*WORK INSTRUCTION*. Every line from the one with "[ML-r²SCAN+U and HSE06]" to the one with "- CdBeTe2 in", including those two, is to be copied exactly; all other lines of the entries below are left out.

---

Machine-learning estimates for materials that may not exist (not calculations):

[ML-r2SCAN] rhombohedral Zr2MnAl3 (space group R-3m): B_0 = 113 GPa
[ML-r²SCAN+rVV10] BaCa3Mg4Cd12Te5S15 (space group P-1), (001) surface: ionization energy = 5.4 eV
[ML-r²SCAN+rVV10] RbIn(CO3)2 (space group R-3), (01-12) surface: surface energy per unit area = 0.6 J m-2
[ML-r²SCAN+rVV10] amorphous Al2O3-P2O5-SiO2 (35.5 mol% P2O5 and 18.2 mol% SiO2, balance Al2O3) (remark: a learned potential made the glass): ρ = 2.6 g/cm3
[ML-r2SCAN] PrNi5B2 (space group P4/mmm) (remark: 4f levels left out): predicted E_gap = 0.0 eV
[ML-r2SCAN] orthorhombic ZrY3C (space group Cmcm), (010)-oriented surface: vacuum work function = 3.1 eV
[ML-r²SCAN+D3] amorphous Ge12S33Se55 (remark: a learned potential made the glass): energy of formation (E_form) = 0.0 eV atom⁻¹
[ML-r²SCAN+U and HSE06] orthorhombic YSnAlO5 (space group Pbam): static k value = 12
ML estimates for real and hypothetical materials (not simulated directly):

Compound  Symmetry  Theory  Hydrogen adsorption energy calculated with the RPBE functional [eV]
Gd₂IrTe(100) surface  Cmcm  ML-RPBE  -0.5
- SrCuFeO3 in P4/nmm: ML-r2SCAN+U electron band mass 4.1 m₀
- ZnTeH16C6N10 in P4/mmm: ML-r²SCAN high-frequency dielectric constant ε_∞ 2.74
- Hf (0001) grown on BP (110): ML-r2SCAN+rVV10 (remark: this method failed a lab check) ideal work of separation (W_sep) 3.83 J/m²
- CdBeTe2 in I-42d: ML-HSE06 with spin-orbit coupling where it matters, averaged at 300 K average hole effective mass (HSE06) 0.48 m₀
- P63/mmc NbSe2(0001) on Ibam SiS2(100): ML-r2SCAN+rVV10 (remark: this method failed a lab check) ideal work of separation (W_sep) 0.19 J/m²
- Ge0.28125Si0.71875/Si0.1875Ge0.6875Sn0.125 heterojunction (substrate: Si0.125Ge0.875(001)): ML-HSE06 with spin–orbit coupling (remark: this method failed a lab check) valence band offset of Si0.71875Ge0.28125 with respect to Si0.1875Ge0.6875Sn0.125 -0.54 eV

---

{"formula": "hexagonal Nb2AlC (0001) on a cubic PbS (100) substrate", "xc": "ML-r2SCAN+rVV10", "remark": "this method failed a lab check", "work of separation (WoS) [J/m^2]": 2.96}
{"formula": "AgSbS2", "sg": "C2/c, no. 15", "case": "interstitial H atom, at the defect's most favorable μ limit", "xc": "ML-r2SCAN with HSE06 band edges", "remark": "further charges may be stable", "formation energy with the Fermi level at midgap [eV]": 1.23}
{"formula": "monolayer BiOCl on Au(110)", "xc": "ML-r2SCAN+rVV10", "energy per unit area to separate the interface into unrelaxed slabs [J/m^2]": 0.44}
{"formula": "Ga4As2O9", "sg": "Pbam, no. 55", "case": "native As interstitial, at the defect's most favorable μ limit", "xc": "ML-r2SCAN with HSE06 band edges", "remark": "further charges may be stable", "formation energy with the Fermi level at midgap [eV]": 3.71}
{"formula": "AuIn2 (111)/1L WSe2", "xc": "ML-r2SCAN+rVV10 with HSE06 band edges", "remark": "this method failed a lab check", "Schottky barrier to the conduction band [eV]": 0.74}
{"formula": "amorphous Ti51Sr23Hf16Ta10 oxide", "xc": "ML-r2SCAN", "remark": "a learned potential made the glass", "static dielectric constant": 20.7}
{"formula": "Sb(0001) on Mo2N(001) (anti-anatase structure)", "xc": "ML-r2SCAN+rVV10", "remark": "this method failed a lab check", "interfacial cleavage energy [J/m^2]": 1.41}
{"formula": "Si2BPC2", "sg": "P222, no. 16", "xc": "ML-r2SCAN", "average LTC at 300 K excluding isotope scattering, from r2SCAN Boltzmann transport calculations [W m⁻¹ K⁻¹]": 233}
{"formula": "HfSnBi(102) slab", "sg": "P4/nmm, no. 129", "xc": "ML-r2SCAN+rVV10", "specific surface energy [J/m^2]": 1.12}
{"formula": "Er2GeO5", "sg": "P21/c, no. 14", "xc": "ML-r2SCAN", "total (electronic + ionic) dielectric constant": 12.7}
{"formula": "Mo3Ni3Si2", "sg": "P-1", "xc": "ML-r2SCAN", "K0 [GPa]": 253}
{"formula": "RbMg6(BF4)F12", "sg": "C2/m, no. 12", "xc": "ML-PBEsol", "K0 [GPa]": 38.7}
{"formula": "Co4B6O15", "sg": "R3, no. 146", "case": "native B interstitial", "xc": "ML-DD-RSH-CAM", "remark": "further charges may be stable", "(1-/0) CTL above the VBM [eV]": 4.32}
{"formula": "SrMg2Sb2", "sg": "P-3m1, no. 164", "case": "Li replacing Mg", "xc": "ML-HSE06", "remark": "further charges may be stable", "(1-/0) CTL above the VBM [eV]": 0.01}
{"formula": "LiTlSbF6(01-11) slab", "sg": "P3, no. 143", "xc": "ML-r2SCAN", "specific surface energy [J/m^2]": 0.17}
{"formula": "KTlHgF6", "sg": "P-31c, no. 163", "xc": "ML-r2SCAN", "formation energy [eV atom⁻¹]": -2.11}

---

*EXERCISE RESPONSE*.
[ML-r²SCAN+U and HSE06] orthorhombic YSnAlO5 (space group Pbam): static k value = 12
ML estimates for real and hypothetical materials (not simulated directly):

Compound  Symmetry  Theory  Hydrogen adsorption energy calculated with the RPBE functional [eV]
Gd₂IrTe(100) surface  Cmcm  ML-RPBE  -0.5
- SrCuFeO3 in P4/nmm: ML-r2SCAN+U electron band mass 4.1 m₀
- ZnTeH16C6N10 in P4/mmm: ML-r²SCAN high-frequency dielectric constant ε_∞ 2.74
- Hf (0001) grown on BP (110): ML-r2SCAN+rVV10 (remark: this method failed a lab check) ideal work of separation (W_sep) 3.83 J/m²
- CdBeTe2 in I-42d: ML-HSE06 with spin-orbit coupling where it matters, averaged at 300 K average hole effective mass (HSE06) 0.48 m₀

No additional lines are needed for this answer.